§ Your objective:
Your answer must contain only the lines from the one containing "Ga 6.342 3.667 12.889" through the end of the entries below, reproduced character for character.

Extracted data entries
Ga 6.342 7.318 -0.001
Ga 9.512 7.318 -0.001
Ga -4.807 10.08 0.005
Ga 4.805 10.08 0.005
Ga 7.927 10.071 0.001
Ga -6.351 12.818 0
Ga -0.001 12.844 0.009
Ga 6.35 12.818 0
Ga -3.213 12.883 0.005
Ga 3.212 12.882 0.005
Ga 0 7.016 0.12
Ga -1.84 10.274 0.145
Ga 1.839 10.274 0.146
N -0.001 1.823 1.943
N 3.168 1.828 1.944
N 6.339 1.836 1.942
N 9.514 1.836 1.942
N 12.686 1.828 1.944
N -1.59 4.562 1.948
N 1.588 4.562 1.948
N 4.754 4.577 1.942
N 7.927 4.58 1.943
N 11.099 4.577 1.942
N 6.341 7.324 1.942
N 9.512 7.324 1.942
N -4.762 10.07 1.945
N 4.76 10.07 1.945
N 7.927 10.07 1.942
N -6.344 12.813 1.943
N -3.177 12.825 1.949
N 3.175 12.825 1.949
N 6.343 12.813 1.943
N -3.167 7.323 1.953
N -0.001 7.267 2.024
N 3.165 7.323 1.953
N -1.624 10.1 2.023
N 1.622 10.1 2.023
N -0.001 12.821 1.953
Ga 1.584 0.913 2.582
Ga 4.754 0.928 2.586
Ga 7.927 0.932 2.58
Ga 11.1 0.928 2.586
Ga 14.269 0.913 2.582
Ga -0.001 3.65 2.583
Ga 3.177 3.654 2.585
Ga 6.342 3.666 2.579
Ga 9.511 3.666 2.579
Ga 12.677 3.654 2.585
Ga -1.608 6.379 2.62
Ga 1.607 6.379 2.62
Ga 4.762 6.403 2.579
Ga 7.927 6.408 2.579
Ga 11.092 6.404 2.578
Ga -3.201 9.139 2.62
Ga -0.001 9.143 2.565
Ga 3.199 9.139 2.62
Ga 6.349 9.151 2.583
Ga 9.505 9.151 2.583
Ga -4.761 11.904 2.584
Ga -1.59 11.943 2.628
Ga 1.588 11.943 2.628
Ga 4.76 11.904 2.584
Ga 7.927 11.9 2.581
N 1.586 0.914 4.524
N 4.756 0.919 4.525
N 7.927 0.924 4.521
N 11.097 0.919 4.525
N 14.268 0.914 4.524
N -0.001 3.656 4.524
N 3.174 3.659 4.525
N 6.342 3.664 4.522
N 9.512 3.664 4.522
N 12.68 3.659 4.525
N -1.596 6.398 4.549
N 1.594 6.398 4.549
N 4.761 6.406 4.52
N 7.927 6.409 4.522
N 11.093 6.406 4.52
N -3.18 9.15 4.546
N 3.179 9.15 4.546
N -0.001 9.153 4.512
N 6.343 9.153 4.523
N 9.51 9.153 4.523
N -4.758 11.901 4.524
N 4.757 11.901 4.524
N 7.927 11.899 4.523
N -1.587 11.913 4.551
N 1.585 11.913 4.551
Ga -0.001 1.826 5.159
Ga 3.169 1.83 5.161
Ga 6.341 1.837 5.16
Ga 9.513 1.837 5.16
Ga 12.684 1.83 5.161
Ga -1.588 4.562 5.164
Ga 1.586 4.562 5.164
Ga 4.758 4.576 5.159
Ga 7.927 4.579 5.158
Ga 11.096 4.576 5.159
Ga -3.183 7.315 5.167
Ga -0.001 7.319 5.154
Ga 3.182 7.315 5.167
Ga 6.344 7.322 5.159
Ga 9.51 7.322 5.159
Ga -4.767 10.073 5.164
Ga -1.586 10.07 5.156
Ga 1.585 10.07 5.156
Ga 4.766 10.073 5.164
Ga 7.927 10.07 5.16
Ga -6.345 12.816 5.159
Ga -3.182 12.824 5.166
Ga -0.001 12.834 5.171
Ga 3.181 12.824 5.166
Ga 6.344 12.816 5.159
N -0.001 1.827 7.101
N 3.169 1.83 7.102
N 6.341 1.833 7.103
N 9.513 1.833 7.103
N 12.684 1.83 7.102
N -1.587 4.565 7.101
N 1.585 4.565 7.101
N 4.757 4.577 7.102
N 7.927 4.578 7.101
N 11.097 4.577 7.102
N -3.18 7.318 7.1
N -0.001 7.319 7.099
N 3.179 7.318 7.1
N 6.342 7.323 7.102
N 9.512 7.323 7.102
N -4.765 10.073 7.101
N -1.588 10.071 7.1
N 1.587 10.071 7.1
N 4.764 10.073 7.101
N 7.927 10.069 7.102
N -6.344 12.815 7.101
N -3.18 12.821 7.102
N -0.001 12.828 7.103
N 3.179 12.821 7.102
N 6.343 12.815 7.101
Ga 1.584 0.914 7.735
Ga 4.755 0.92 7.737
Ga 7.927 0.925 7.74
Ga 11.099 0.92 7.737
Ga 14.269 0.914 7.735
Ga -0.001 3.655 7.736
Ga 3.173 3.659 7.736
Ga 6.342 3.664 7.736
Ga 9.512 3.664 7.736
Ga 12.68 3.659 7.736
Ga -1.596 6.397 7.713
Ga 1.594 6.397 7.713
Ga 4.761 6.405 7.739
Ga 7.927 6.408 7.736
Ga 11.093 6.405 7.739
Ga -3.183 9.15 7.715
Ga 3.182 9.15 7.715
Ga -0.001 9.152 7.72
Ga 6.345 9.153 7.737
Ga 9.509 9.153 7.737
Ga -4.761 11.902 7.737
Ga -1.589 11.913 7.715
Ga 1.587 11.913 7.715
Ga 4.76 11.902 7.737
Ga 7.927 11.9 7.735
N 1.585 0.914 9.678
N 4.756 0.92 9.679
N 7.927 0.921 9.683
N 11.098 0.92 9.679
N 14.269 0.914 9.678
N -0.001 3.657 9.678
N 3.174 3.658 9.679
N 6.342 3.664 9.68
N 9.512 3.664 9.68
N 12.679 3.658 9.679
N -1.605 6.391 9.651
N 1.603 6.391 9.651
N 4.758 6.407 9.683
N 7.927 6.408 9.68
N 11.096 6.407 9.683
N -3.191 9.145 9.654
N 3.189 9.145 9.654
N -0.001 9.152 9.676
N 6.344 9.153 9.681
N 9.509 9.153 9.681
N -4.758 11.9 9.68
N -1.589 11.923 9.654
N 1.587 11.923 9.654
N 4.757 11.9 9.68
N 7.927 11.9 9.679
Ga -0.001 7.275 10.228
Ga -1.621 10.092 10.228
Ga 1.62 10.092 10.228
Ga -0.001 1.827 10.311
Ga 3.169 1.83 10.309
Ga 6.341 1.835 10.313
Ga 9.513 1.835 10.313
Ga 12.685 1.83 10.309
Ga -1.589 4.567 10.306
Ga 1.588 4.567 10.306
Ga 4.757 4.576 10.313
Ga 7.927 4.578 10.312
Ga 11.097 4.576 10.313
Ga -3.172 7.32 10.304
Ga 3.171 7.32 10.304
Ga 6.343 7.322 10.313
Ga 9.511 7.322 10.313
Ga -4.764 10.07 10.307
Ga 4.762 10.07 10.307
Ga 7.927 10.07 10.31
Ga -6.344 12.816 10.311
Ga -3.176 12.824 10.306
Ga -0.001 12.821 10.304
Ga 3.175 12.824 10.306
Ga 6.343 12.816 10.311
N -0.001 7.262 12.155
N -1.63 10.101 12.162
N 1.629 10.101 12.162
N -0.001 1.824 12.256
N 3.168 1.829 12.253
N 6.342 1.835 12.258
N 9.512 1.835 12.258
N 12.686 1.829 12.253
N -1.587 4.566 12.251
N 1.586 4.566 12.251
N 4.755 4.58 12.258
N 7.927 4.58 12.256
N 11.099 4.58 12.258
N -3.162 7.327 12.259
N 3.161 7.327 12.259
N 6.339 7.322 12.259
N 9.515 7.323 12.259
N -4.759 10.07 12.257
N 4.758 10.07 12.257
N 7.927 10.069 12.256
N -6.344 12.814 12.257
N -3.176 12.822 12.253
N -0.001 12.814 12.259
N 3.175 12.822 12.253
N 6.342 12.814 12.257
Ga -0.001 9.147 12.501
Ga 1.585 0.914 12.887
Ga 4.754 0.924 12.883
Ga 7.927 0.921 12.889
Ga 11.099 0.924 12.883
Ga 14.269 0.914 12.887
Ga -0.001 3.653 12.886
Ga 3.173 3.657 12.884
Ga 6.342 3.667 12.889
Ga 9.512 3.667 12.889
Ga 12.681 3.657 12.884
Ga -1.58 6.394 12.877
Ga 1.578 6.394 12.877
Ga 4.752 6.41 12.89
Ga 7.927 6.408 12.889
Ga 11.102 6.41 12.89
Ga -3.168 9.161 12.867
Ga 3.166 9.161 12.867
Ga 6.344 9.152 12.881
Ga 9.51 9.152 12.881
Ga -4.759 11.903 12.885
Ga -1.593 11.906 12.873
Ga 1.592 11.906 12.873
Ga 4.758 11.903 12.885
Ga 7.927 11.899 12.887
N 1.587 0.91 14.834
N 4.751 0.947 14.828
N 7.927 0.931 14.836
N 11.103 0.947 14.828
N 14.267 0.91 14.834
N -0.001 3.641 14.837
N 3.19 3.642 14.828
N 12.664 3.642 14.828
N 6.344 3.672 14.834
N 9.51 3.672 14.834
N -1.62 6.325 14.834
N 1.619 6.325 14.834
N 4.75 6.414 14.838
N 7.927 6.411 14.835
N 11.104 6.414 14.838
As -0.001 9.133 14.779
N 6.351 9.149 14.83
N 9.502 9.149 14.83
N -3.192 9.161 14.834
N 3.191 9.161 14.834
N -4.76 11.905 14.838
N 4.759 11.904 14.838
N 7.927 11.897 14.834
N -1.626 11.985 14.833
N 1.624 11.984 14.833
Ga 6.342 1.847 15.468
Ga 9.512 1.847 15.468
Ga 4.758 4.578 15.468
Ga 11.096 4.578 15.468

§ Solution for this task:
Ga 6.342 3.667 12.889
Ga 9.512 3.667 12.889
Ga 12.681 3.657 12.884
Ga -1.58 6.394 12.877
Ga 1.578 6.394 12.877
Ga 4.752 6.41 12.89
Ga 7.927 6.408 12.889
Ga 11.102 6.41 12.89
Ga -3.168 9.161 12.867
Ga 3.166 9.161 12.867
Ga 6.344 9.152 12.881
Ga 9.51 9.152 12.881
Ga -4.759 11.903 12.885
Ga -1.593 11.906 12.873
Ga 1.592 11.906 12.873
Ga 4.758 11.903 12.885
Ga 7.927 11.899 12.887
N 1.587 0.91 14.834
N 4.751 0.947 14.828
N 7.927 0.931 14.836
N 11.103 0.947 14.828
N 14.267 0.91 14.834
N -0.001 3.641 14.837
N 3.19 3.642 14.828
N 12.664 3.642 14.828
N 6.344 3.672 14.834
N 9.51 3.672 14.834
N -1.62 6.325 14.834
N 1.619 6.325 14.834
N 4.75 6.414 14.838
N 7.927 6.411 14.835
N 11.104 6.414 14.838
As -0.001 9.133 14.779
N 6.351 9.149 14.83
N 9.502 9.149 14.83
N -3.192 9.161 14.834
N 3.191 9.161 14.834
N -4.76 11.905 14.838
N 4.759 11.904 14.838
N 7.927 11.897 14.834
N -1.626 11.985 14.833
N 1.624 11.984 14.833
Ga 6.342 1.847 15.468
Ga 9.512 1.847 15.468
Ga 4.758 4.578 15.468
Ga 11.096 4.578 15.468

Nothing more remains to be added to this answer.